▸ **PROMPT**
Restate the records underneath, keeping each one exactly the same.

▸ **RECORDED INFORMATION**
§

{"compound": "Zr3CuAl3Si2 (zirconium copper aluminum silicide)", "space_group": "P-62m", "system": "(10-10) facet, film thickness 17.4 Å", "method": "optB88-vdW", "vacuum work function [eV]": 3.4}
{"compound": "(101)-oriented intermetallic Zr4Ru surface", "space_group": "I4/m", "system": "film thickness 12.1 Å", "method": "r2SCAN", "vacuum work function [eV]": 3.2}
{"compound": "intermetallic CoAuSn4", "system": "film with its surfaces parallel to the (10-10) planes, thickness ≈ 8 Å, indexed as {211} in the underlying cubic cell, In substituted for the outermost Sn", "method": "HSE12s", "remark": "doubtful: a label or description may not fit the structure that was computed", "vacuum work function [eV]": 4.3}
{"compound": "CaIr2GaSi (calcium iridium gallium silicide)", "system": "film with its surfaces parallel to the (100) planes, approximately 8 Å thick, indexed in the ordered unit cell, with La on the outermost Ca sites", "method": "r2SCAN", "vacuum work function [eV]": 3.9}
{"compound": "(100)-oriented intermetallic RuIr5 surface", "space_group": "Cmmm", "system": "film thickness 5.7 Å", "method": "r2SCAN+SOC", "vacuum work function [eV]": 5.3}
{"compound": "(010)-oriented intermetallic Au4Sn2Bi3 surface", "space_group": "C2/m", "system": "film thickness 4.2 Å", "method": "HSE06", "vacuum work function [eV]": 4.5}
{"compound": "Mg2ZnSi (magnesium zinc silicide)", "system": "film with its surfaces parallel to the (010) planes, approximately 8 Å thick, indexed in the ordered unit cell, with Al on the outermost Mg sites", "method": "AM05", "vacuum work function [eV]": 4.0}
{"compound": "(110)-oriented intermetallic TiPdCuIn surface", "space_group": "F-43m", "system": "film thickness 8.9 Å", "method": "HSE06", "vacuum work function [eV]": 4.3}
{"compound": "Y3Pt", "space_group": "Pnma", "system": "(100) surface, 7.0 Å film", "method": "r2SCAN", "vacuum work function [eV]": 2.5}
{"compound": "MgRh4Se8", "space_group": "F-43m", "system": "(001) surface, 10.4 Å film", "method": "PBEsol", "vacuum work function [eV]": 5.4}
{"compound": "Pd6SnSb2", "space_group": "P-62m", "system": "(10-10) surface, 19.3 Å film", "method": "PBEsol", "vacuum work function [eV]": 4.7}
{"compound": "(10-10)-oriented intermetallic Pd3Au3Ga2 surface", "space_group": "P-62m", "system": "film thickness 6.1 Å", "method": "r2SCAN", "remark": "doubtful", "vacuum work function [eV]": 4.9}
{"compound": "(001)-oriented intermetallic Nb5In2 surface", "space_group": "C2/m", "system": "film thickness 14.7 Å", "method": "HSE06", "vacuum work function [eV]": 3.8}
{"compound": "Fe2Pd3Au", "space_group": "P4/mmm", "system": "(110) surface, 7.7 Å film", "method": "LDA", "vacuum work function [eV]": 4.9}
{"compound": "(010)-oriented intermetallic Rh2CuAl8 surface", "space_group": "C2/m", "system": "film thickness 13.6 Å", "method": "LDA", "vacuum work function [eV]": 4.5}
{"compound": "CaLaSi2 (calcium lanthanum silicide)", "space_group": "Cmcm", "system": "(001) facet, film thickness 6.6 Å", "method": "HSE06", "vacuum work function [eV]": 3.5}
{"compound": "LaIr2GaGe (lanthanum iridium gallium germanide)", "space_group": "P4/nmm", "system": "(100) facet, film thickness 10.5 Å", "method": "r2SCAN", "vacuum work function [eV]": 3.8}
{"compound": "(110)-oriented intermetallic RhCo surface", "space_group": "I41/amd", "system": "film thickness 10.2 Å", "method": "HSE12s", "remark": "doubtful", "vacuum work function [eV]": 4.4}
{"compound": "(100)-oriented Ta2Nb4CN5 surface", "space_group": "C2/m", "system": "film thickness 11.3 Å", "method": "MS-B86bl", "vacuum work function [eV]": 3.4}
{"compound": "V2Te3 (vanadium telluride)", "system": "bismuth substituting for tellurium (site 1 of 3) in a sheet, Bi doping level: 5.56%", "method": "r2SCAN+SOC", "remark": "doubtful", "vacuum work function [eV]": 4.6}
{"compound": "Ti6GaC (titanium gallium carbide)", "space_group": "R-3", "system": "(11-20) facet, film thickness 3.9 Å", "method": "r2SCAN", "vacuum work function [eV]": 3.5}
{"compound": "MgVN2 (magnesium vanadium nitride)", "space_group": "R-3m", "system": "(11-20) facet, film thickness 5.8 Å", "method": "PBEsol", "vacuum work function [eV]": 3.4}
{"compound": "Cu5Si", "space_group": "P-62m", "system": "(10-10) surface, 7.6 Å film", "method": "HSE12s", "vacuum work function [eV]": 4.2}
{"compound": "(0001)-oriented intermetallic Mg3Au2Ag2 surface", "space_group": "R-3m", "system": "film thickness 20.1 Å", "method": "PBEsol", "remark": "doubtful", "vacuum work function [eV]": 4.0}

§

▸ **EXERCISE RESPONSE**
{"compound": "Zr3CuAl3Si2 (zirconium copper aluminum silicide)", "space_group": "P-62m", "system": "(10-10) facet, film thickness 17.4 Å", "method": "optB88-vdW", "vacuum work function [eV]": 3.4}
{"compound": "(101)-oriented intermetallic Zr4Ru surface", "space_group": "I4/m", "system": "film thickness 12.1 Å", "method": "r2SCAN", "vacuum work function [eV]": 3.2}
{"compound": "intermetallic CoAuSn4", "system": "film with its surfaces parallel to the (10-10) planes, thickness ≈ 8 Å, indexed as {211} in the underlying cubic cell, In substituted for the outermost Sn", "method": "HSE12s", "remark": "doubtful: a label or description may not fit the structure that was computed", "vacuum work function [eV]": 4.3}
{"compound": "CaIr2GaSi (calcium iridium gallium silicide)", "system": "film with its surfaces parallel to the (100) planes, approximately 8 Å thick, indexed in the ordered unit cell, with La on the outermost Ca sites", "method": "r2SCAN", "vacuum work function [eV]": 3.9}
{"compound": "(100)-oriented intermetallic RuIr5 surface", "space_group": "Cmmm", "system": "film thickness 5.7 Å", "method": "r2SCAN+SOC", "vacuum work function [eV]": 5.3}
{"compound": "(010)-oriented intermetallic Au4Sn2Bi3 surface", "space_group": "C2/m", "system": "film thickness 4.2 Å", "method": "HSE06", "vacuum work function [eV]": 4.5}
{"compound": "Mg2ZnSi (magnesium zinc silicide)", "system": "film with its surfaces parallel to the (010) planes, approximately 8 Å thick, indexed in the ordered unit cell, with Al on the outermost Mg sites", "method": "AM05", "vacuum work function [eV]": 4.0}
{"compound": "(110)-oriented intermetallic TiPdCuIn surface", "space_group": "F-43m", "system": "film thickness 8.9 Å", "method": "HSE06", "vacuum work function [eV]": 4.3}
{"compound": "Y3Pt", "space_group": "Pnma", "system": "(100) surface, 7.0 Å film", "method": "r2SCAN", "vacuum work function [eV]": 2.5}
{"compound": "MgRh4Se8", "space_group": "F-43m", "system": "(001) surface, 10.4 Å film", "method": "PBEsol", "vacuum work function [eV]": 5.4}
{"compound": "Pd6SnSb2", "space_group": "P-62m", "system": "(10-10) surface, 19.3 Å film", "method": "PBEsol", "vacuum work function [eV]": 4.7}
{"compound": "(10-10)-oriented intermetallic Pd3Au3Ga2 surface", "space_group": "P-62m", "system": "film thickness 6.1 Å", "method": "r2SCAN", "remark": "doubtful", "vacuum work function [eV]": 4.9}
{"compound": "(001)-oriented intermetallic Nb5In2 surface", "space_group": "C2/m", "system": "film thickness 14.7 Å", "method": "HSE06", "vacuum work function [eV]": 3.8}
{"compound": "Fe2Pd3Au", "space_group": "P4/mmm", "system": "(110) surface, 7.7 Å film", "method": "LDA", "vacuum work function [eV]": 4.9}
{"compound": "(010)-oriented intermetallic Rh2CuAl8 surface", "space_group": "C2/m", "system": "film thickness 13.6 Å", "method": "LDA", "vacuum work function [eV]": 4.5}
{"compound": "CaLaSi2 (calcium lanthanum silicide)", "space_group": "Cmcm", "system": "(001) facet, film thickness 6.6 Å", "method": "HSE06", "vacuum work function [eV]": 3.5}
{"compound": "LaIr2GaGe (lanthanum iridium gallium germanide)", "space_group": "P4/nmm", "system": "(100) facet, film thickness 10.5 Å", "method": "r2SCAN", "vacuum work function [eV]": 3.8}
{"compound": "(110)-oriented intermetallic RhCo surface", "space_group": "I41/amd", "system": "film thickness 10.2 Å", "method": "HSE12s", "remark": "doubtful", "vacuum work function [eV]": 4.4}
{"compound": "(100)-oriented Ta2Nb4CN5 surface", "space_group": "C2/m", "system": "film thickness 11.3 Å", "method": "MS-B86bl", "vacuum work function [eV]": 3.4}
{"compound": "V2Te3 (vanadium telluride)", "system": "bismuth substituting for tellurium (site 1 of 3) in a sheet, Bi doping level: 5.56%", "method": "r2SCAN+SOC", "remark": "doubtful", "vacuum work function [eV]": 4.6}
{"compound": "Ti6GaC (titanium gallium carbide)", "space_group": "R-3", "system": "(11-20) facet, film thickness 3.9 Å", "method": "r2SCAN", "vacuum work function [eV]": 3.5}
{"compound": "MgVN2 (magnesium vanadium nitride)", "space_group": "R-3m", "system": "(11-20) facet, film thickness 5.8 Å", "method": "PBEsol", "vacuum work function [eV]": 3.4}
{"compound": "Cu5Si", "space_group": "P-62m", "system": "(10-10) surface, 7.6 Å film", "method": "HSE12s", "vacuum work function [eV]": 4.2}
{"compound": "(0001)-oriented intermetallic Mg3Au2Ag2 surface", "space_group": "R-3m", "system": "film thickness 20.1 Å", "method": "PBEsol", "remark": "doubtful", "vacuum work function [eV]": 4.0}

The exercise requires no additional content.